[Your objective] When you come to the line with "We ran ML-HSE on a pair", begin repeating; continue exactly through the final line of the records and include nothing from before.

[Dataset content]
----------------

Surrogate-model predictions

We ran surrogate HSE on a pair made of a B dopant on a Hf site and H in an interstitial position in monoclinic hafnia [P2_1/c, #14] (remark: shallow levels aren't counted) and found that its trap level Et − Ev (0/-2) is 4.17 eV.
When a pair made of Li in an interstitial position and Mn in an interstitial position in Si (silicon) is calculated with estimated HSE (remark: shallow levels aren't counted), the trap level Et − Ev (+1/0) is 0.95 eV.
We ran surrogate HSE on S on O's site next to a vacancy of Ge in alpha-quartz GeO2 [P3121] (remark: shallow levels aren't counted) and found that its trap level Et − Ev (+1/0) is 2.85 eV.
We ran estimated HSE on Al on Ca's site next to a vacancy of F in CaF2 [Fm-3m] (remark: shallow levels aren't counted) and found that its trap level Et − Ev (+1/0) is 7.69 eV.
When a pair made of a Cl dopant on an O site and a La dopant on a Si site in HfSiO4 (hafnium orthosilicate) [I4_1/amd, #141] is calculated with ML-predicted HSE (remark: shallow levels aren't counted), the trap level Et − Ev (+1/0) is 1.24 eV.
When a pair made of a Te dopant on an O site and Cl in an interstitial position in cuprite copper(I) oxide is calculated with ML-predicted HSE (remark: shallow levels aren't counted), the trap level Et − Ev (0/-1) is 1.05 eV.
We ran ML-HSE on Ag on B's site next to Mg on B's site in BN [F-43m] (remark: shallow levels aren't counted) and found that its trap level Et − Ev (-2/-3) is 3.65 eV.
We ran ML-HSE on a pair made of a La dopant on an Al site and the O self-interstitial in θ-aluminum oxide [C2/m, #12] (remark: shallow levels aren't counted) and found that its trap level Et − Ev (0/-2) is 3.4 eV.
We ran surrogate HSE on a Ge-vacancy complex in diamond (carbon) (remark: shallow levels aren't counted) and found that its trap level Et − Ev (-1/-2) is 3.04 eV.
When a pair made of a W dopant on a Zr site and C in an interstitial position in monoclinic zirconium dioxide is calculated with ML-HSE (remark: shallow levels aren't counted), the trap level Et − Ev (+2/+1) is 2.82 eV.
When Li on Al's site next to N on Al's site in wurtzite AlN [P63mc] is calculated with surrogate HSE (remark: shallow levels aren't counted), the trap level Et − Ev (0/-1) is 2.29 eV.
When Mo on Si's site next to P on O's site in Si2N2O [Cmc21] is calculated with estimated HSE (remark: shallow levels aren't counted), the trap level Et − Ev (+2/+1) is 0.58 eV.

----------------

[Final answer]
We ran ML-HSE on a pair made of a La dopant on an Al site and the O self-interstitial in θ-aluminum oxide [C2/m, #12] (remark: shallow levels aren't counted) and found that its trap level Et − Ev (0/-2) is 3.4 eV.
We ran surrogate HSE on a Ge-vacancy complex in diamond (carbon) (remark: shallow levels aren't counted) and found that its trap level Et − Ev (-1/-2) is 3.04 eV.
When a pair made of a W dopant on a Zr site and C in an interstitial position in monoclinic zirconium dioxide is calculated with ML-HSE (remark: shallow levels aren't counted), the trap level Et − Ev (+2/+1) is 2.82 eV.
When Li on Al's site next to N on Al's site in wurtzite AlN [P63mc] is calculated with surrogate HSE (remark: shallow levels aren't counted), the trap level Et − Ev (0/-1) is 2.29 eV.
When Mo on Si's site next to P on O's site in Si2N2O [Cmc21] is calculated with estimated HSE (remark: shallow levels aren't counted), the trap level Et − Ev (+2/+1) is 0.58 eV.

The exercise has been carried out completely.